What you need to do = Please check every line of the listing for "between" and copy each line where it is found.

Data records =
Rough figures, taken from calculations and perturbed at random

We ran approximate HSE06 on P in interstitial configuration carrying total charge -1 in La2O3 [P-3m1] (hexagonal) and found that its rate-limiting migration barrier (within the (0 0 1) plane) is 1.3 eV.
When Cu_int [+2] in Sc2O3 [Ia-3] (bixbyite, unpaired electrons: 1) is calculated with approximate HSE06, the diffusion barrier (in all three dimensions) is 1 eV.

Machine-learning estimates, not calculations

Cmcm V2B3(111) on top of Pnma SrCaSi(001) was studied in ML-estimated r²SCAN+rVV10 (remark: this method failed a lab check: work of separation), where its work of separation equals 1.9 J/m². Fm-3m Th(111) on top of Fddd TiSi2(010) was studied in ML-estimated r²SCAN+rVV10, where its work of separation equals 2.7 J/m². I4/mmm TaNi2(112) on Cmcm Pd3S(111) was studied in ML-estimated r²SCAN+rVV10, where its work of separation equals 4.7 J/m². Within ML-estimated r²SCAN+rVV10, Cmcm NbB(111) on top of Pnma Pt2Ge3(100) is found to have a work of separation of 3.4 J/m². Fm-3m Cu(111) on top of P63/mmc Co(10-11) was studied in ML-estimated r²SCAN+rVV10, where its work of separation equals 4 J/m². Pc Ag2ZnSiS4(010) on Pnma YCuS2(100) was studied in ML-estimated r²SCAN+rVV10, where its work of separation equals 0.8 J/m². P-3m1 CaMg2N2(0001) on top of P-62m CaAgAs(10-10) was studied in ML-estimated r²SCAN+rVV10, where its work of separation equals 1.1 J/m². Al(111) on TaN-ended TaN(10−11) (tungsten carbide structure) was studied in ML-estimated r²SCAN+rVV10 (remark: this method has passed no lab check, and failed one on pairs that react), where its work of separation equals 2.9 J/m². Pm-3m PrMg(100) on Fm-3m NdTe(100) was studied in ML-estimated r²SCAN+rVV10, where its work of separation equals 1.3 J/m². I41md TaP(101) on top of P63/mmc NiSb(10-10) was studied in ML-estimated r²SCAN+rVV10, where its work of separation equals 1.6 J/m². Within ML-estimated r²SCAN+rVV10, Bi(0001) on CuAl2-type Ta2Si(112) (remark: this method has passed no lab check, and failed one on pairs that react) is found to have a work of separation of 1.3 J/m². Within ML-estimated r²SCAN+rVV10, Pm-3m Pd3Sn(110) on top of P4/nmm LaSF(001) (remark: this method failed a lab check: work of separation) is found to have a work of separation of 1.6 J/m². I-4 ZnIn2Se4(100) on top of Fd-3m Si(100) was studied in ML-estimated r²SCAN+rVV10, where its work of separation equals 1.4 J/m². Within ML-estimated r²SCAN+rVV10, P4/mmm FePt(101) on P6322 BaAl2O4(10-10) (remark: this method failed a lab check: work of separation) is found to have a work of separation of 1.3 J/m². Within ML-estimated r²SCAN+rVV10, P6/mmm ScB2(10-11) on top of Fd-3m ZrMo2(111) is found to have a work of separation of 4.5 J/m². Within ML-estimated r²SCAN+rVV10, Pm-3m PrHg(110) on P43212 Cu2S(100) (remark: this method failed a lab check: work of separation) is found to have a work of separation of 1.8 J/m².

* * *

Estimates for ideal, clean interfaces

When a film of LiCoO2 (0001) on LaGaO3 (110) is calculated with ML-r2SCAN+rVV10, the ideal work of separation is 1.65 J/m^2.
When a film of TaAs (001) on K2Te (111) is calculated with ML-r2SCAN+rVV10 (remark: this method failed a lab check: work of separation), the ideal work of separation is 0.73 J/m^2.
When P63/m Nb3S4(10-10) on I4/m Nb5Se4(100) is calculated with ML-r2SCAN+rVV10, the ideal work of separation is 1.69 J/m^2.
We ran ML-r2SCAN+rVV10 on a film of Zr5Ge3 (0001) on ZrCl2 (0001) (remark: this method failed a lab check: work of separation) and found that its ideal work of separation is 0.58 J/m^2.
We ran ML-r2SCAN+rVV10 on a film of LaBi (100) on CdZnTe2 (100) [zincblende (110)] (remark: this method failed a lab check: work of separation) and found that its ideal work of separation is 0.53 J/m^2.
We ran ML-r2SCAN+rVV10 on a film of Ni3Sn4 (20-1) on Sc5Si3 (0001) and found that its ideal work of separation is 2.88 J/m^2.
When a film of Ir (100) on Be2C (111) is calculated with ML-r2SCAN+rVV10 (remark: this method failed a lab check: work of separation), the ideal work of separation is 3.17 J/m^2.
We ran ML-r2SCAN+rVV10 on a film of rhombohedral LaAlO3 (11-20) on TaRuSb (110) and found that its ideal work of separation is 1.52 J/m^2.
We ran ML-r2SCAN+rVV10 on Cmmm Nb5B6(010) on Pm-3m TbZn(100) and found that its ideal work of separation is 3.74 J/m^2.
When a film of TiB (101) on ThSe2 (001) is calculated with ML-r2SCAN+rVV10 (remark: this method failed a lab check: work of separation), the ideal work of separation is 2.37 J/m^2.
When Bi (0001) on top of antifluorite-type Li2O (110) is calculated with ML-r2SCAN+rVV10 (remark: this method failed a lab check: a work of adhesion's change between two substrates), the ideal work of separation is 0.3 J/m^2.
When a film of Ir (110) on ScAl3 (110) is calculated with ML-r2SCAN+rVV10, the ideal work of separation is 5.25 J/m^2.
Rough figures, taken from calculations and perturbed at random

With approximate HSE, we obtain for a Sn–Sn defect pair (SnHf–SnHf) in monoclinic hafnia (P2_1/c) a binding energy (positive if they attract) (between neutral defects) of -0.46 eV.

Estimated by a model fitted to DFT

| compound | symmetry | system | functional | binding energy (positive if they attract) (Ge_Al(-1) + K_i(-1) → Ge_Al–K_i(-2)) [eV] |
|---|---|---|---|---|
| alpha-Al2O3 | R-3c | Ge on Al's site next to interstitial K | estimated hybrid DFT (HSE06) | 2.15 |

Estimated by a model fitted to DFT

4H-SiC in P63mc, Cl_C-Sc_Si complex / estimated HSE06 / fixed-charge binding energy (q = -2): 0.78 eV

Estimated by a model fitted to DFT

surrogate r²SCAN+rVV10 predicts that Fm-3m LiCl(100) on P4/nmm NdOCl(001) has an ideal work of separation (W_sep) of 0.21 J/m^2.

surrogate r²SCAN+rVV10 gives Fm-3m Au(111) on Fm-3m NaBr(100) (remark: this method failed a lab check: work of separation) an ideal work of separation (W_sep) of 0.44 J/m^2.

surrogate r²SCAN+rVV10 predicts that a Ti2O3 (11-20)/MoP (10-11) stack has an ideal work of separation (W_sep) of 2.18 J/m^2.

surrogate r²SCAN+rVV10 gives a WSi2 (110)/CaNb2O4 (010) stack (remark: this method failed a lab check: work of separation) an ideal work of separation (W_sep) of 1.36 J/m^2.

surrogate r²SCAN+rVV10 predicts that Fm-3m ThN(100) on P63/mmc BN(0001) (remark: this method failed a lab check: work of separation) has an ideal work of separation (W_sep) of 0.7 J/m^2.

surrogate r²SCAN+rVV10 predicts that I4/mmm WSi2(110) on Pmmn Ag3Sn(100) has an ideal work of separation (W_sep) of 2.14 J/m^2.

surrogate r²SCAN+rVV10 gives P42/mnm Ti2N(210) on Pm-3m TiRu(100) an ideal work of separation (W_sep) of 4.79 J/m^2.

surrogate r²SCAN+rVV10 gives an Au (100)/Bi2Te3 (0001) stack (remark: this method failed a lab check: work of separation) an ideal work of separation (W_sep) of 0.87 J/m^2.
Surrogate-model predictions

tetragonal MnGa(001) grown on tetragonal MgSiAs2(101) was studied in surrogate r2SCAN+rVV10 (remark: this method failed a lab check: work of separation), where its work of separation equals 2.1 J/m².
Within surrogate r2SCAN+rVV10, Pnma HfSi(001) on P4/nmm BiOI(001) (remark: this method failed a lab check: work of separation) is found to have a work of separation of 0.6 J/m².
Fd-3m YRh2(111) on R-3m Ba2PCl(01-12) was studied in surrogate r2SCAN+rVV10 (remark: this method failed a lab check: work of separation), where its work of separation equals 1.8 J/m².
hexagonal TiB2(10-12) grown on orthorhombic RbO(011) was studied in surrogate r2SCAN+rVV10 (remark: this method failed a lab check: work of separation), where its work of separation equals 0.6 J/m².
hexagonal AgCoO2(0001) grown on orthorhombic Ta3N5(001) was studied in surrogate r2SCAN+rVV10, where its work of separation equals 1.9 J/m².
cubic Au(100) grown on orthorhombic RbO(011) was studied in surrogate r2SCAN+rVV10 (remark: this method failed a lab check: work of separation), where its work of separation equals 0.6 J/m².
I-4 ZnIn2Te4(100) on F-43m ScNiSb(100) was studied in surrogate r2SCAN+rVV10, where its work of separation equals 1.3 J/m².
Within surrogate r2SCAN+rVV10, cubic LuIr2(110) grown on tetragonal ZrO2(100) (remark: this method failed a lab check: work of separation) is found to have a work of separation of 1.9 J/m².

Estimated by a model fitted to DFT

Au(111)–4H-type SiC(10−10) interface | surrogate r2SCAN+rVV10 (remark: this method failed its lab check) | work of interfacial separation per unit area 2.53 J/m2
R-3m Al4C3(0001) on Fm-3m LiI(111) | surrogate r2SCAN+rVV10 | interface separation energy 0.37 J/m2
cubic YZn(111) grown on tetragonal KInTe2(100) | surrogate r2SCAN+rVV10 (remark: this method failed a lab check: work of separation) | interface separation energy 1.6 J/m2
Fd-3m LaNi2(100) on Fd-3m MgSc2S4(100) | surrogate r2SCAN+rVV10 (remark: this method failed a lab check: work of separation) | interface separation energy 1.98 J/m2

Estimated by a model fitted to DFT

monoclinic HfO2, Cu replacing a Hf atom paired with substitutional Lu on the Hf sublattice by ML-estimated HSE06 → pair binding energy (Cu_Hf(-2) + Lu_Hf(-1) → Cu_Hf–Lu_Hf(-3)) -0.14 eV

The completed task =
When Bi (0001) on top of antifluorite-type Li2O (110) is calculated with ML-r2SCAN+rVV10 (remark: this method failed a lab check: a work of adhesion's change between two substrates), the ideal work of separation is 0.3 J/m^2.
With approximate HSE, we obtain for a Sn–Sn defect pair (SnHf–SnHf) in monoclinic hafnia (P2_1/c) a binding energy (positive if they attract) (between neutral defects) of -0.46 eV.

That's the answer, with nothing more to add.